• **Your task**: In how many lines of the records below does the word "doubtful" appear? Answer with the number alone.

Saved entries
○ ○ ○
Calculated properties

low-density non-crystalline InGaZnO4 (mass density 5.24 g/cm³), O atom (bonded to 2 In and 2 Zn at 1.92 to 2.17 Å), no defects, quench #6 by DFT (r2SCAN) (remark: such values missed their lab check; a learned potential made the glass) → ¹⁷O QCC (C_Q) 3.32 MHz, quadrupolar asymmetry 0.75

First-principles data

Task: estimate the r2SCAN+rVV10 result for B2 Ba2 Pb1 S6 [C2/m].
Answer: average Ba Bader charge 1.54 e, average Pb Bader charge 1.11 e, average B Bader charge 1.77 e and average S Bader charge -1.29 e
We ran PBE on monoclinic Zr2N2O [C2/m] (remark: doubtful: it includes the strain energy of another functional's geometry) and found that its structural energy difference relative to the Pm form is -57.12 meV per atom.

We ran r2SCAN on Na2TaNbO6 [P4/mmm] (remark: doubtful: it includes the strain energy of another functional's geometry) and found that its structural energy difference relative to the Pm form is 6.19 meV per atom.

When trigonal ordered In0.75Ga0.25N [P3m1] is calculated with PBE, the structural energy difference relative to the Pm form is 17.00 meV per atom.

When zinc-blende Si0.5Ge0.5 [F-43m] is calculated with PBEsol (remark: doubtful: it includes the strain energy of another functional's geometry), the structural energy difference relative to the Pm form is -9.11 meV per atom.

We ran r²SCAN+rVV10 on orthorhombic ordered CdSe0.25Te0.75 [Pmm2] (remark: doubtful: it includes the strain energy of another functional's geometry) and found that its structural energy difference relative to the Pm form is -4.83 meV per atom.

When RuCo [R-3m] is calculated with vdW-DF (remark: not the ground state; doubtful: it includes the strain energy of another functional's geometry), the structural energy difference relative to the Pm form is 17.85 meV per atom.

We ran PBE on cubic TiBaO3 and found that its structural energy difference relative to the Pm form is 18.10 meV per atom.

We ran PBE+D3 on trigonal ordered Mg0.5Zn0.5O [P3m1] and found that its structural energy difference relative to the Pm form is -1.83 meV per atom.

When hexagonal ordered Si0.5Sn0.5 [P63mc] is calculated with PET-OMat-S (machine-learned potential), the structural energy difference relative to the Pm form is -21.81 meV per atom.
○ ○ ○
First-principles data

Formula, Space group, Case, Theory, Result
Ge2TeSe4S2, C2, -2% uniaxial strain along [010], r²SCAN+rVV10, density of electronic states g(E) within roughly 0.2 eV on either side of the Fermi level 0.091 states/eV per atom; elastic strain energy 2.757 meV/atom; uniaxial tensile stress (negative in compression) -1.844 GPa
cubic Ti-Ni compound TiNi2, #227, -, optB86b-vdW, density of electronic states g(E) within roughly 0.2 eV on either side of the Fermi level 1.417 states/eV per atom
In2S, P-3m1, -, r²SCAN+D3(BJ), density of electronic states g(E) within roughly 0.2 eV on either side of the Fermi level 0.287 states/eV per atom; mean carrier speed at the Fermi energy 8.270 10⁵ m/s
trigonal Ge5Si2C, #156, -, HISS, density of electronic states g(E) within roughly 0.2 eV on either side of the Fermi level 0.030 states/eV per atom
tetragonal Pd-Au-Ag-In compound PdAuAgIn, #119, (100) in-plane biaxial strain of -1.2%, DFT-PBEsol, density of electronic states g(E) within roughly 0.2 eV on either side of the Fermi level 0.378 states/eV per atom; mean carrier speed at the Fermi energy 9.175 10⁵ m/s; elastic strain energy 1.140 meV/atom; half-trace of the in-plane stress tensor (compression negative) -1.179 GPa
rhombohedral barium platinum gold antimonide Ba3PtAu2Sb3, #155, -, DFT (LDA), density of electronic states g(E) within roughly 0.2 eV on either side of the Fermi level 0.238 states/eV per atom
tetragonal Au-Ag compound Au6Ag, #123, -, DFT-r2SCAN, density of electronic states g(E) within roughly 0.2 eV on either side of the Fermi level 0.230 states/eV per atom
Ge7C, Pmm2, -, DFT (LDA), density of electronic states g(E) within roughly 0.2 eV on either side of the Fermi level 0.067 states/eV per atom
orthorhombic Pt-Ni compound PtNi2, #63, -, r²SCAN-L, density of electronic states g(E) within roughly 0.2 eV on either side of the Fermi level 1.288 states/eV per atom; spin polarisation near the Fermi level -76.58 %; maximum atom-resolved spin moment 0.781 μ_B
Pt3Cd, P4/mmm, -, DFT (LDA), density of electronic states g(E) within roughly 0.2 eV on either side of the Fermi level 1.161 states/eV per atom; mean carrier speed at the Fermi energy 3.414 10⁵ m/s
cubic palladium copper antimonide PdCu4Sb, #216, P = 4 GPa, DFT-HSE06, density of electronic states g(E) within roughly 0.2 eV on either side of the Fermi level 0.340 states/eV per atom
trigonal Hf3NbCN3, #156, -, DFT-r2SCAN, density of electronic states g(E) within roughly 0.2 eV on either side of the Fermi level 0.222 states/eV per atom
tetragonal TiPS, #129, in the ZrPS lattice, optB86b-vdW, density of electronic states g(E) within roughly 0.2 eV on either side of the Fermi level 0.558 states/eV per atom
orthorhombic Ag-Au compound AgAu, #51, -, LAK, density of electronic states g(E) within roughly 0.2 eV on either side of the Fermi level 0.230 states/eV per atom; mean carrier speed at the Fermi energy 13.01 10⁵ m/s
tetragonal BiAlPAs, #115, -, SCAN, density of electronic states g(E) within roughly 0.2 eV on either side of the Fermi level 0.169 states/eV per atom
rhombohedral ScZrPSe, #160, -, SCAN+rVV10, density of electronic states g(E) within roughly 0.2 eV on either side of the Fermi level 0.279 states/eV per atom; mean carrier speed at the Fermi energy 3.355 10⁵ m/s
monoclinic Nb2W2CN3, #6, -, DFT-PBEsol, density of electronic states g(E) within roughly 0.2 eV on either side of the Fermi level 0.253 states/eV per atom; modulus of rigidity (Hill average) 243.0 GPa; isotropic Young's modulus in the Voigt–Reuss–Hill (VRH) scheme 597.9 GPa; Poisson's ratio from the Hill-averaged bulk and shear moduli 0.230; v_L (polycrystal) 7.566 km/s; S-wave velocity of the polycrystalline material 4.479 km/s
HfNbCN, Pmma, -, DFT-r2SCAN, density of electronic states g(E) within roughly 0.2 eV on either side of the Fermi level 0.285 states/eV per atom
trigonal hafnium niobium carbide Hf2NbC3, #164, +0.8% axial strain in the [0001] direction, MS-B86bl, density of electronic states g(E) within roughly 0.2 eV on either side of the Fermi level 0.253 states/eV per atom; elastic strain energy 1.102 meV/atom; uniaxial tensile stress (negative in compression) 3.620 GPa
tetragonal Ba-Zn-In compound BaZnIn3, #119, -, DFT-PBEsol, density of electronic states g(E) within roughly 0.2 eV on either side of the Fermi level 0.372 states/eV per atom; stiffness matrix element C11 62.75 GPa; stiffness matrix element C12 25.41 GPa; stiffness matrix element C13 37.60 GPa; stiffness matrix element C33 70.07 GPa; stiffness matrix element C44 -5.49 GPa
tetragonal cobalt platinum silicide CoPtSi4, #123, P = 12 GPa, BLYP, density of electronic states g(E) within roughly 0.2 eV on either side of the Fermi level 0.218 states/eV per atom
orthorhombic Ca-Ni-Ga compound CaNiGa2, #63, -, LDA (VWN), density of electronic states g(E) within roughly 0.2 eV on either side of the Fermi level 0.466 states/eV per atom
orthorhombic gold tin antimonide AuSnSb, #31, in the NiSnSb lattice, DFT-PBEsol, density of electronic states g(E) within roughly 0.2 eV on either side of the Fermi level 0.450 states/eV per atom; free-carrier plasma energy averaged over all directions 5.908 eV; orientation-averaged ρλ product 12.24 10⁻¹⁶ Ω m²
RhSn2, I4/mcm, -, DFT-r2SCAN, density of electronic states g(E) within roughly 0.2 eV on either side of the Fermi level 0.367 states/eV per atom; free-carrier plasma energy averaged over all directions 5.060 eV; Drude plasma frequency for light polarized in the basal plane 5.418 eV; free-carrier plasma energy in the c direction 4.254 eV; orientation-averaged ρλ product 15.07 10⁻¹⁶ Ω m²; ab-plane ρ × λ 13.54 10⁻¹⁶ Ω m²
○ ○ ○
• **Reply to the task**: 5